- [DIRECTIONS FOR THIS TASK]: Reproduce, with no alteration, the span of lines that begins at the line containing "PdTe2 contact to" and ends at the last line of the records, both ends included, and nothing else.

DATA EXCERPTS below:

Output of a DFT surrogate for real and hypothetical materials.

V2AlC contact to 6H-SiC (0001) | ML-r²SCAN with HSE06 band edges (remark: this method failed a lab check) | E_c − E_F at the interface 0.26 eV
TaV2 on GaSb(001) | ML-r²SCAN with HSE06 band edges (remark: this method failed a lab check) | E_c − E_F at the interface 0.46 eV
PdTe2 contact to β-Ga2O3 (001) | ML-r²SCAN with HSE06 band edges (remark: this method failed a lab check) | E_c − E_F at the interface 1.12 eV
ScSb contact to CdZnTe2 (001) | ML-r²SCAN with HSE06 band edges (remark: this method failed a lab check) | E_c − E_F at the interface 0.59 eV
LaZn4 contact to AlSb (001) | ML-r²SCAN with HSE06 band edges (remark: this method failed a lab check) | E_c − E_F at the interface 0.72 eV
MgPd on AlGaN2(000-1) | ML-r²SCAN with HSE06 band edges (remark: this method failed a lab check) | E_c − E_F at the interface 2.20 eV
Mo5Si3 contact to Ga2AsSb (110) | ML-r²SCAN with HSE06 band edges (remark: this method failed a lab check) | E_c − E_F at the interface 0.07 eV
CaAu5 contact to Ge (110) | ML-r²SCAN with HSE06 band edges (remark: this method failed a lab check) | E_c − E_F at the interface 0.61 eV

End of DATA EXCERPTS.

- [ANSWER TO THIS PROBLEM]:
PdTe2 contact to β-Ga2O3 (001) | ML-r²SCAN with HSE06 band edges (remark: this method failed a lab check) | E_c − E_F at the interface 1.12 eV
ScSb contact to CdZnTe2 (001) | ML-r²SCAN with HSE06 band edges (remark: this method failed a lab check) | E_c − E_F at the interface 0.59 eV
LaZn4 contact to AlSb (001) | ML-r²SCAN with HSE06 band edges (remark: this method failed a lab check) | E_c − E_F at the interface 0.72 eV
MgPd on AlGaN2(000-1) | ML-r²SCAN with HSE06 band edges (remark: this method failed a lab check) | E_c − E_F at the interface 2.20 eV
Mo5Si3 contact to Ga2AsSb (110) | ML-r²SCAN with HSE06 band edges (remark: this method failed a lab check) | E_c − E_F at the interface 0.07 eV
CaAu5 contact to Ge (110) | ML-r²SCAN with HSE06 band edges (remark: this method failed a lab check) | E_c − E_F at the interface 0.61 eV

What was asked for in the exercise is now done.